REQUIRED ACTION: From the entries below, please output exactly the lines starting at the one containing "Estimates, from a fitted model" and ending at the one containing "Fe0.2Pb0.8Se = 160 27.1 -0.46", both included.

THE RECORDS:
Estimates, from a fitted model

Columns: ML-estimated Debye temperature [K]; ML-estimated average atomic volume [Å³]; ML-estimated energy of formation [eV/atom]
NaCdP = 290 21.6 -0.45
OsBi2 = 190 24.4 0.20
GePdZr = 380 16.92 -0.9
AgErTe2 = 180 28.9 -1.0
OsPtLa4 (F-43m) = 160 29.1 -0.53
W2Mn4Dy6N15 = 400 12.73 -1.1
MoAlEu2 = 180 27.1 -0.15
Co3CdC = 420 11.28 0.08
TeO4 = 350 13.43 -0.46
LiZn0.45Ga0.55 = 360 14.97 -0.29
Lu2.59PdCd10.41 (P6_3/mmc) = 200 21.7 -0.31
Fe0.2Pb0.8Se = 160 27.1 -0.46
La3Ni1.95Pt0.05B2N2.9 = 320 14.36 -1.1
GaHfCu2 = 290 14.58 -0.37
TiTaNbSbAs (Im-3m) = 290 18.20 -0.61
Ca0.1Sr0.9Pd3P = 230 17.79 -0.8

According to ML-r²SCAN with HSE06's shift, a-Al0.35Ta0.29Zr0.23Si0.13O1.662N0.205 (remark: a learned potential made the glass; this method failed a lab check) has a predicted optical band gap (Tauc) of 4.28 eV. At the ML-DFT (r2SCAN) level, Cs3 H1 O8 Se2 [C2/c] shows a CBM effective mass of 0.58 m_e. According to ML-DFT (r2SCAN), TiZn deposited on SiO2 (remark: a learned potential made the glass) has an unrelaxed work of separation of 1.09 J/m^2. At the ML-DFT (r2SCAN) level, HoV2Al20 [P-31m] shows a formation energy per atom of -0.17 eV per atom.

* * *

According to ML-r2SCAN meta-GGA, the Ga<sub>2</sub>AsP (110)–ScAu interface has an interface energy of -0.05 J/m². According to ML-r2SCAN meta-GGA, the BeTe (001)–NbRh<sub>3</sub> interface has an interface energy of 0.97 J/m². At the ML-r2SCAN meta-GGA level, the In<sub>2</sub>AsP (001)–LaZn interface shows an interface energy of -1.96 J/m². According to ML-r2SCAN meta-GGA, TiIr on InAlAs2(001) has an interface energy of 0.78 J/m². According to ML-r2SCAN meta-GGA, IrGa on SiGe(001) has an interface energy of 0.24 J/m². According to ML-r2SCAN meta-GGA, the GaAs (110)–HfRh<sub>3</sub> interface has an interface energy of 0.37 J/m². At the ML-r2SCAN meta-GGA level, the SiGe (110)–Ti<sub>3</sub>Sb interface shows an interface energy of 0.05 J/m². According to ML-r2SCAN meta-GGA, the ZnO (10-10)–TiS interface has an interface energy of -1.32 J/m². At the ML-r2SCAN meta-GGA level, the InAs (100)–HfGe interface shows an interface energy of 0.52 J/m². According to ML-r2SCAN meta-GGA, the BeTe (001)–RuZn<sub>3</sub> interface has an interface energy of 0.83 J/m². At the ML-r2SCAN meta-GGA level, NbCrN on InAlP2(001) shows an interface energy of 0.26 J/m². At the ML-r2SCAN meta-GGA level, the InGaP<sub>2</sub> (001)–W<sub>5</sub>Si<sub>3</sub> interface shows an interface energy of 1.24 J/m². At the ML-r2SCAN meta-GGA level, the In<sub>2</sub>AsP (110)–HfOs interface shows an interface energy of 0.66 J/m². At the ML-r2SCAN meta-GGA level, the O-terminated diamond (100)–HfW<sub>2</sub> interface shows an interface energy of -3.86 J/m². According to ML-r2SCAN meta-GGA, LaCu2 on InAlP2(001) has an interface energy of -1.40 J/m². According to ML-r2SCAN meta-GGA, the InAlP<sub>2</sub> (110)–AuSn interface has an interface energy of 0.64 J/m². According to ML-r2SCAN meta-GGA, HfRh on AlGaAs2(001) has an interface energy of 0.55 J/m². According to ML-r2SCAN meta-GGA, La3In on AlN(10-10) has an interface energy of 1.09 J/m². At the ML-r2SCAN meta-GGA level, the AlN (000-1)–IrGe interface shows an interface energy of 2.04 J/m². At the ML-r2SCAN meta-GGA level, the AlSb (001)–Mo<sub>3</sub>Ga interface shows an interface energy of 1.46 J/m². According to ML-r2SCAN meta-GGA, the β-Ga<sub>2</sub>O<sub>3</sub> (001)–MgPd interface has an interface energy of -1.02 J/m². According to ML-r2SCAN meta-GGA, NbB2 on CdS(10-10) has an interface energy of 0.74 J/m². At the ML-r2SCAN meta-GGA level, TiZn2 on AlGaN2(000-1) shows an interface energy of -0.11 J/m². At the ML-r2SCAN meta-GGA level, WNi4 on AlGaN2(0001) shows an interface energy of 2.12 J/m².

SOLUTION FOR THIS TASK:
Estimates, from a fitted model

Columns: ML-estimated Debye temperature [K]; ML-estimated average atomic volume [Å³]; ML-estimated energy of formation [eV/atom]
NaCdP = 290 21.6 -0.45
OsBi2 = 190 24.4 0.20
GePdZr = 380 16.92 -0.9
AgErTe2 = 180 28.9 -1.0
OsPtLa4 (F-43m) = 160 29.1 -0.53
W2Mn4Dy6N15 = 400 12.73 -1.1
MoAlEu2 = 180 27.1 -0.15
Co3CdC = 420 11.28 0.08
TeO4 = 350 13.43 -0.46
LiZn0.45Ga0.55 = 360 14.97 -0.29
Lu2.59PdCd10.41 (P6_3/mmc) = 200 21.7 -0.31
Fe0.2Pb0.8Se = 160 27.1 -0.46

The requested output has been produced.